**What to do:**
Using the entries that follow, write out the line containing "Q: What does ML-r2SCAN give for Tl2PCl3F2", the line containing "ML-r²SCAN run on ordered", and every line between them, exactly and nothing else.

**Data extract:**

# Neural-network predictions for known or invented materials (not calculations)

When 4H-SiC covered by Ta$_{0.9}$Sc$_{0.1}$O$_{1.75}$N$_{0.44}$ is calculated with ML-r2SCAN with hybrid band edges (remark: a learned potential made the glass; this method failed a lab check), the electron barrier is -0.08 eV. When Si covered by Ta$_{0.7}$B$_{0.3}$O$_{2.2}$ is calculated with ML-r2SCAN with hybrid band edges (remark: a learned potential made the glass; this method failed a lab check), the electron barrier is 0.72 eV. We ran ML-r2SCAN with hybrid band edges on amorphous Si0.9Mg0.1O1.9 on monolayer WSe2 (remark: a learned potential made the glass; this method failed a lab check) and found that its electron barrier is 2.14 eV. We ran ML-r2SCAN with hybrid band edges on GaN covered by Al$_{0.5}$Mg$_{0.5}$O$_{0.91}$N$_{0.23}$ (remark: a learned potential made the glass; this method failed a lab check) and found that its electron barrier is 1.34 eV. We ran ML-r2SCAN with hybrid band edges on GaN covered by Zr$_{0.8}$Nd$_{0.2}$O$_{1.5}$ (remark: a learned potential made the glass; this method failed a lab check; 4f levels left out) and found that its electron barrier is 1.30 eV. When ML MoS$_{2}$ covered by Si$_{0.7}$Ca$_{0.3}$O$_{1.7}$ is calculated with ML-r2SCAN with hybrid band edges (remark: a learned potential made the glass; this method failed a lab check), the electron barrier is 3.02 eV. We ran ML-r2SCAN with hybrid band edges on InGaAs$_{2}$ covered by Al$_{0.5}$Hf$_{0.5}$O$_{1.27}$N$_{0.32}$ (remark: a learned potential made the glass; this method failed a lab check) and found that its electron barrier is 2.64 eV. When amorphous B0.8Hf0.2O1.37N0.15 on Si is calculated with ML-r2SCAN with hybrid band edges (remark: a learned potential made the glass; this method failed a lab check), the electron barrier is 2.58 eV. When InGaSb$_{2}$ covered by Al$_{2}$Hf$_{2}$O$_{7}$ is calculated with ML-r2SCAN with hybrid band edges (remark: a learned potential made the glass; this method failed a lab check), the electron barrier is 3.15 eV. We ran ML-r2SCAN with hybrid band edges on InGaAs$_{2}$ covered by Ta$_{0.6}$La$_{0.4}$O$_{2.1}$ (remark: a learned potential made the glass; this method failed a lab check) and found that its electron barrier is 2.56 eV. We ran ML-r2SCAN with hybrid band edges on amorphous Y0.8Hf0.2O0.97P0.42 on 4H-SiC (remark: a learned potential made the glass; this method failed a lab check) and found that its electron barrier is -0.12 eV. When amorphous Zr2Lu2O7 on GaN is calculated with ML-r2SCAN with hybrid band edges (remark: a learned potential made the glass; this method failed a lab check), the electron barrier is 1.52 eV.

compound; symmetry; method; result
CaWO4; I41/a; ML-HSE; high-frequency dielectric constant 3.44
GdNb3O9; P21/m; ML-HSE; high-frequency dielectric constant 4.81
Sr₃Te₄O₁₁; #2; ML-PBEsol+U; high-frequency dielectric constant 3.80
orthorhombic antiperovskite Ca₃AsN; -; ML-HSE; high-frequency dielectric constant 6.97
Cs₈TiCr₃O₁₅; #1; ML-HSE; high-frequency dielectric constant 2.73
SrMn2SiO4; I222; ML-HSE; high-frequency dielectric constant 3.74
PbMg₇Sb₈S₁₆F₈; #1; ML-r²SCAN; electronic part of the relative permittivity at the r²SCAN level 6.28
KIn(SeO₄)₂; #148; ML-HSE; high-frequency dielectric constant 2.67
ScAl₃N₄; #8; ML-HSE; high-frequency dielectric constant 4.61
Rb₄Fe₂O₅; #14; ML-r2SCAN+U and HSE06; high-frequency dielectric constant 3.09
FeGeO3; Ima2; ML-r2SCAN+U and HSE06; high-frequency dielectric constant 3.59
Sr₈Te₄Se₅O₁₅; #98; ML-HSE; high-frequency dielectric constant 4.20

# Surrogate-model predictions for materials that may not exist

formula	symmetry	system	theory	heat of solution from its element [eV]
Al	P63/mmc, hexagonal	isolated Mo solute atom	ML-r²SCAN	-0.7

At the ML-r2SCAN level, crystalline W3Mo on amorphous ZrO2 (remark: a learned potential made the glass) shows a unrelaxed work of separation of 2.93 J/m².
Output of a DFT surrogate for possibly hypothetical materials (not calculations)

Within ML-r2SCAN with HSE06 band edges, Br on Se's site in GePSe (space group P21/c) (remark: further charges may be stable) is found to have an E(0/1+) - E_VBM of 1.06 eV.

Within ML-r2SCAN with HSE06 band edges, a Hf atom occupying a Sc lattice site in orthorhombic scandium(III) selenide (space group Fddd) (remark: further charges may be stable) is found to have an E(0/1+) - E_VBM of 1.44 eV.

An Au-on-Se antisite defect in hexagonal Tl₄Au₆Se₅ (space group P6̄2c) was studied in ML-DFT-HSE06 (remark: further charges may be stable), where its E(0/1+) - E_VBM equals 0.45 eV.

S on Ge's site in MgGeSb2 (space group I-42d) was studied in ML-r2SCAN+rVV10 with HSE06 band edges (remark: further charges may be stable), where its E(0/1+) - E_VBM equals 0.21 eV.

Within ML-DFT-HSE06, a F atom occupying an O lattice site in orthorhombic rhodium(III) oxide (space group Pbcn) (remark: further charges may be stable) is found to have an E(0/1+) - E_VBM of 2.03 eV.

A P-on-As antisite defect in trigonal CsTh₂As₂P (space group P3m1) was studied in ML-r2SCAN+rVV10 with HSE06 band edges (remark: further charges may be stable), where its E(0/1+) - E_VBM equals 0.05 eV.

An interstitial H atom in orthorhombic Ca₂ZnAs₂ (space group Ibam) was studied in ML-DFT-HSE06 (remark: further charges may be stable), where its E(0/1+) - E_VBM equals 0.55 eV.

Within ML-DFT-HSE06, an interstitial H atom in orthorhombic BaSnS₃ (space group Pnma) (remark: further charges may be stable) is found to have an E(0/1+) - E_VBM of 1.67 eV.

---

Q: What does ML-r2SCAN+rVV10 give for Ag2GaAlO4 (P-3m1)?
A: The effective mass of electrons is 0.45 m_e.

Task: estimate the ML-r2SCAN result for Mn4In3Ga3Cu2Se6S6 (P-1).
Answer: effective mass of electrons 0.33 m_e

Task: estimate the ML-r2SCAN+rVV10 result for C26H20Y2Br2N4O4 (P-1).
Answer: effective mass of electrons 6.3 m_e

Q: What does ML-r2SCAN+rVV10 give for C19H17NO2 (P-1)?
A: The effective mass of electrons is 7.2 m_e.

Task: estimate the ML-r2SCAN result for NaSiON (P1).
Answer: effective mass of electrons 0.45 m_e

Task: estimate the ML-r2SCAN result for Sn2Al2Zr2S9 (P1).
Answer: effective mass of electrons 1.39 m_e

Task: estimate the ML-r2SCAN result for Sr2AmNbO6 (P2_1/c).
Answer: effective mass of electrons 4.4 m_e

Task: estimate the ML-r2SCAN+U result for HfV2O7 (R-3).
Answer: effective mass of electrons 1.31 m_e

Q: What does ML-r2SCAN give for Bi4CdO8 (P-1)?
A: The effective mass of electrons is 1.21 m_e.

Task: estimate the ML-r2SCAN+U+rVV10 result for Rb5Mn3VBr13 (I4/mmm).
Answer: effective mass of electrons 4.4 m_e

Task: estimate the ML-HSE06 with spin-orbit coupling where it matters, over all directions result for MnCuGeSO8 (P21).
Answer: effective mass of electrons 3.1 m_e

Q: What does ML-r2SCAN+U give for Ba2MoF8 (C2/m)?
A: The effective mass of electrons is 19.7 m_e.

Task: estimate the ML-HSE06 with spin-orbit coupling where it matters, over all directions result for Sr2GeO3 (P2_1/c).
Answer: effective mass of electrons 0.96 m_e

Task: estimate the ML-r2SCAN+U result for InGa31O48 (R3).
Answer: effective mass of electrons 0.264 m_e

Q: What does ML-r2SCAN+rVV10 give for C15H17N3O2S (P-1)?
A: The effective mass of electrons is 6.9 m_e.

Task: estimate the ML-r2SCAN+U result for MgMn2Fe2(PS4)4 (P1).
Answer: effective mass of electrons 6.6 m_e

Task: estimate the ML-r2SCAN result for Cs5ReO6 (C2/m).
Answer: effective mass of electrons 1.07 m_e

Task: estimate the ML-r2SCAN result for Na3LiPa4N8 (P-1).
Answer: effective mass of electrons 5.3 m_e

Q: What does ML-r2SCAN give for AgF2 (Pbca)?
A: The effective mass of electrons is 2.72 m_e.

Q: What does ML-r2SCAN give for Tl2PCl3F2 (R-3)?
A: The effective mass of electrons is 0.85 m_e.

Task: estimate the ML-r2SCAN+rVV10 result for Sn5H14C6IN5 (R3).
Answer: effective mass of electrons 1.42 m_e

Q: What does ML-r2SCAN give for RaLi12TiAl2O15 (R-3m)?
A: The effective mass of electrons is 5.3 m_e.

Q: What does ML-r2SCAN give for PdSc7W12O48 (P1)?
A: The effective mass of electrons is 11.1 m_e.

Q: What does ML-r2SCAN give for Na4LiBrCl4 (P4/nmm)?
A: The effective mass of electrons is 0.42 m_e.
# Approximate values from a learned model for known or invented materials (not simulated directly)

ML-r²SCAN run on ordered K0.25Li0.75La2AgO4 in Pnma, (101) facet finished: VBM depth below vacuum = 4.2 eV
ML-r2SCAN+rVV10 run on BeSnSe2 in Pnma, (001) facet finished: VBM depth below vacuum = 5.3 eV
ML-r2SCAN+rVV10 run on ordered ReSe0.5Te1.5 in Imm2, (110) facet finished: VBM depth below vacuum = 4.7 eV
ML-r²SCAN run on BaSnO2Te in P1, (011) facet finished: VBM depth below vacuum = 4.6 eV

**Solution for this problem:**
Q: What does ML-r2SCAN give for Tl2PCl3F2 (R-3)?
A: The effective mass of electrons is 0.85 m_e.

Task: estimate the ML-r2SCAN+rVV10 result for Sn5H14C6IN5 (R3).
Answer: effective mass of electrons 1.42 m_e

Q: What does ML-r2SCAN give for RaLi12TiAl2O15 (R-3m)?
A: The effective mass of electrons is 5.3 m_e.

Q: What does ML-r2SCAN give for PdSc7W12O48 (P1)?
A: The effective mass of electrons is 11.1 m_e.

Q: What does ML-r2SCAN give for Na4LiBrCl4 (P4/nmm)?
A: The effective mass of electrons is 0.42 m_e.
# Approximate values from a learned model for known or invented materials (not simulated directly)

ML-r²SCAN run on ordered K0.25Li0.75La2AgO4 in Pnma, (101) facet finished: VBM depth below vacuum = 4.2 eV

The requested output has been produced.